- [YOUR INSTRUCTIONS]
Within the records, determine how many lines contain the word "Lattice". Your reply must consist of that number only.

- [SUPPLIED DATA]
━━━

Relaxed structures: Fm-3m Cu(111) on P212121 BaGeO3(001)

15 cells of Cu(111) on 3 of BaGeO3(001), with [01-1] along [110]; the film is strained by −1.7% and −3.5% in the plane and +1.7% along its normal. The learned potential PET-MAD placed the film on the substrate, for up to three pairs of terminations. DFT then relaxed up to 6 Å on each side of the interface, with the rest of the substrate held and the rest of the film rigid, and the same atoms of each slab alone.

The interface (Ba18Cu90Ge18O54), relaxed in r2SCAN+rVV10:
180
Lattice="4.5937 5.7 0 -9.1875 5.7 0 0 0 43.2" pbc="T T F"
O -8.109 5.239 6.699
O -3.515 5.239 6.699
O 1.078 5.239 6.699
Ba -1.291 1.008 7.103
Ba -5.884 6.708 7.103
Ba -1.291 6.708 7.103
O -3.519 2.298 7.631
O 1.075 2.298 7.631
O -3.519 7.998 7.631
Ge -3.809 3.985 7.814
Ge 0.784 3.985 7.814
Ge -3.809 9.685 7.814
O -5.606 4.011 8.153
O -1.013 4.011 8.153
O -5.606 9.711 8.153
O -3.312 4.425 9.514
O 1.281 4.425 9.514
O -3.312 10.125 9.514
Ge -6.128 4.561 9.782
Ge -1.535 4.561 9.782
Ge 3.059 4.561 9.782
O -5.834 6.267 9.866
O -1.24 6.267 9.866
O 3.354 6.267 9.866
Ba 0.997 1.796 10.587
Ba -3.597 7.497 10.587
Ba 0.997 7.497 10.587
O -1.189 3.496 11.086
O -5.782 9.196 11.086
O -1.189 9.196 11.086
O -8.018 6.344 12.96
O -3.424 6.344 12.96
O 1.17 6.344 12.96
Ba -5.634 4.665 13.437
Ba -1.04 4.665 13.437
Ba 3.554 4.665 13.437
O -3.398 3.449 14.091
O 1.196 3.449 14.091
O -3.398 9.149 14.091
Ge -7.7 7.454 14.24
Ge -3.106 7.454 14.24
Ge 1.488 7.454 14.24
O -1.322 1.648 14.558
O -5.915 7.348 14.558
O -1.322 7.348 14.558
O -8.212 6.902 15.882
O -3.618 6.902 15.882
O 0.975 6.902 15.882
Ge -0.809 1.097 16.2
Ge -5.403 6.797 16.2
Ge -0.809 6.797 16.2
O -5.695 5.101 16.349
O -1.101 5.101 16.349
O 3.493 5.101 16.349
Ba -3.337 3.885 17.003
Ba 1.257 3.885 17.003
Ba -3.337 9.585 17.003
O -1.127 2.206 17.479
O -5.721 7.906 17.479
O -1.127 7.906 17.479
O -3.512 5.03 19.375
O 1.07 5.023 19.368
O -3.538 10.724 19.372
Ba -1.298 0.984 19.803
Ba -5.878 6.699 19.819
Ba -1.289 6.679 19.82
O -3.537 2.223 20.451
O 1.067 2.223 20.451
O -3.502 7.928 20.48
Ge -3.827 3.911 20.643
Ge 0.75 3.907 20.637
Ge -3.828 9.612 20.651
O -5.604 4 20.975
O -1.021 3.975 20.982
O -5.601 9.626 21.01
O -3.309 4.414 22.298
O 1.277 4.441 22.277
O -3.302 10.175 22.283
O 3.345 6.288 22.549
Ge -1.527 4.527 22.638
Ge -6.111 4.588 22.609
Ge 3.055 4.593 22.606
O -5.813 6.284 22.633
O -1.252 6.227 22.666
Ba 0.996 1.726 23.256
Ba 0.989 7.426 23.272
Ba -3.575 7.459 23.288
O -1.19 3.323 23.827
O -1.213 9.112 23.833
O -5.823 9.257 23.95
Cu 2.934 4.388 25.84
Cu -1.362 9.361 25.845
Cu -1.082 2.949 25.889
Cu 0.493 4.82 26.205
Cu -1.997 5.219 26.216
Cu -4.43 5.567 26.238
Cu -6.894 5.95 26.232
Cu -3.805 9.758 26.231
Cu -0.16 0.623 26.252
Cu 1.374 2.521 26.323
Cu -3.513 3.297 26.285
Cu 2.015 6.69 26.274
Cu -0.446 7.07 26.298
Cu -2.896 7.465 26.344
Cu -5.351 7.816 26.277
Cu -0.863 4.312 28.23
Cu -5.167 9.278 28.249
Cu 0.016 2.058 28.279
Cu -2.385 2.43 28.272
Cu 1.603 3.958 28.258
Cu -3.314 4.71 28.311
Cu -5.77 5.071 28.253
Cu -8.223 5.471 28.31
Cu 3.115 5.82 28.28
Cu 0.665 6.223 28.331
Cu -6.69 7.36 28.336
Cu -0.28 8.524 28.27
Cu -2.692 8.905 28.271
Cu -1.78 6.595 28.352
Cu -4.247 6.986 28.351
Cu -1.257 1.537 30.369
Cu 0.284 3.444 30.357
Cu -2.165 3.82 30.366
Cu -4.62 4.202 30.372
Cu -7.07 4.583 30.369
Cu 1.813 5.339 30.375
Cu -0.637 5.712 30.387
Cu -3.091 6.1 30.395
Cu -5.546 6.475 30.389
Cu -7.999 6.866 30.377
Cu 0.892 7.63 30.365
Cu -1.56 8.006 30.383
Cu -4.006 8.392 30.371
Cu -6.457 8.766 30.374
Cu -4.928 10.659 30.375
Cu -0.142 0.679 32.455
Cu 1.389 2.579 32.455
Cu -1.061 2.959 32.455
Cu -3.51 3.339 32.455
Cu -5.96 3.719 32.455
Cu 2.921 4.479 32.455
Cu 0.471 4.859 32.455
Cu -1.979 5.239 32.455
Cu -4.429 5.619 32.455
Cu -6.879 5.999 32.455
Cu 2.002 6.759 32.455
Cu -0.448 7.139 32.455
Cu -2.898 7.519 32.455
Cu -5.348 7.899 32.455
Cu -3.817 9.799 32.455
Cu 0.054 2.078 34.515
Cu -2.396 2.458 34.515
Cu 1.585 3.978 34.515
Cu -0.865 4.358 34.515
Cu -3.315 4.738 34.515
Cu -5.765 5.118 34.515
Cu -8.215 5.498 34.515
Cu 3.117 5.878 34.515
Cu 0.667 6.258 34.515
Cu -1.783 6.638 34.515
Cu -4.233 7.018 34.515
Cu -6.683 7.398 34.515
Cu -0.252 8.538 34.515
Cu -2.702 8.918 34.515
Cu -5.152 9.298 34.515
Cu -1.276 1.584 36.58
Cu 0.255 3.484 36.58
Cu -2.195 3.864 36.58
Cu -4.645 4.244 36.58
Cu -7.095 4.624 36.58
Cu 1.786 5.384 36.58
Cu -0.664 5.764 36.58
Cu -3.114 6.144 36.58
Cu -5.564 6.524 36.58
Cu -8.014 6.904 36.58
Cu 0.867 7.664 36.58
Cu -1.583 8.044 36.58
Cu -4.033 8.424 36.58
Cu -6.483 8.804 36.58
Cu -4.951 10.704 36.58

The strained slab of Fm-3m Cu(111) alone (Cu90), relaxed in r2SCAN+rVV10:
90
Lattice="4.5937 5.7 0 -9.1875 5.7 0 0 0 24" pbc="T T F"
Cu -0.15 0.647 6.788
Cu 1.382 2.547 6.789
Cu -1.068 2.927 6.789
Cu -3.518 3.307 6.788
Cu 2.913 4.447 6.788
Cu 0.463 4.827 6.788
Cu -1.987 5.207 6.788
Cu -4.437 5.587 6.788
Cu -6.887 5.967 6.788
Cu 1.994 6.727 6.788
Cu -0.456 7.107 6.788
Cu -2.906 7.487 6.789
Cu -5.356 7.867 6.788
Cu -1.374 9.387 6.788
Cu -3.824 9.767 6.788
Cu 0.04 2.062 8.867
Cu -2.409 2.442 8.866
Cu 1.572 3.962 8.866
Cu -0.878 4.342 8.867
Cu -3.328 4.722 8.866
Cu -5.778 5.102 8.866
Cu -8.228 5.482 8.866
Cu 3.103 5.862 8.866
Cu 0.653 6.242 8.866
Cu -1.797 6.622 8.867
Cu -4.247 7.002 8.866
Cu -6.697 7.382 8.867
Cu -0.266 8.522 8.866
Cu -2.716 8.902 8.866
Cu -5.166 9.282 8.866
Cu -1.266 1.557 10.954
Cu 0.265 3.457 10.954
Cu -2.185 3.837 10.954
Cu -4.635 4.217 10.954
Cu -7.085 4.597 10.954
Cu 1.797 5.357 10.954
Cu -0.654 5.737 10.954
Cu -3.103 6.117 10.954
Cu -5.553 6.497 10.954
Cu -8.003 6.877 10.954
Cu 0.878 7.637 10.954
Cu -1.572 8.017 10.954
Cu -4.022 8.397 10.954
Cu -6.472 8.777 10.954
Cu -4.941 10.677 10.954
Cu -0.163 0.693 13.034
Cu 1.368 2.593 13.034
Cu -1.082 2.973 13.034
Cu -3.532 3.353 13.034
Cu -5.982 3.733 13.034
Cu 2.899 4.493 13.034
Cu 0.449 4.873 13.034
Cu -2.001 5.253 13.034
Cu -4.451 5.633 13.034
Cu -6.901 6.013 13.034
Cu 1.981 6.773 13.034
Cu -0.469 7.153 13.034
Cu -2.919 7.533 13.034
Cu -5.369 7.913 13.034
Cu -3.838 9.813 13.034
Cu 0.033 2.091 15.094
Cu -2.417 2.471 15.094
Cu 1.564 3.991 15.094
Cu -0.886 4.371 15.094
Cu -3.336 4.751 15.094
Cu -5.786 5.131 15.094
Cu -8.236 5.511 15.094
Cu 3.095 5.891 15.094
Cu 0.645 6.271 15.094
Cu -1.805 6.651 15.094
Cu -4.255 7.031 15.094
Cu -6.705 7.411 15.094
Cu -0.274 8.551 15.094
Cu -2.724 8.931 15.094
Cu -5.174 9.311 15.094
Cu -1.298 1.597 17.158
Cu 0.233 3.498 17.158
Cu -2.217 3.877 17.158
Cu -4.667 4.258 17.158
Cu -7.117 4.637 17.158
Cu 1.765 5.398 17.158
Cu -0.685 5.777 17.158
Cu -3.135 6.157 17.158
Cu -5.585 6.537 17.158
Cu -8.035 6.918 17.158
Cu 0.846 7.678 17.158
Cu -1.604 8.058 17.158
Cu -4.054 8.438 17.158
Cu -6.504 8.818 17.158
Cu -4.973 10.718 17.158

━━━

- [TASK OUTPUT]
2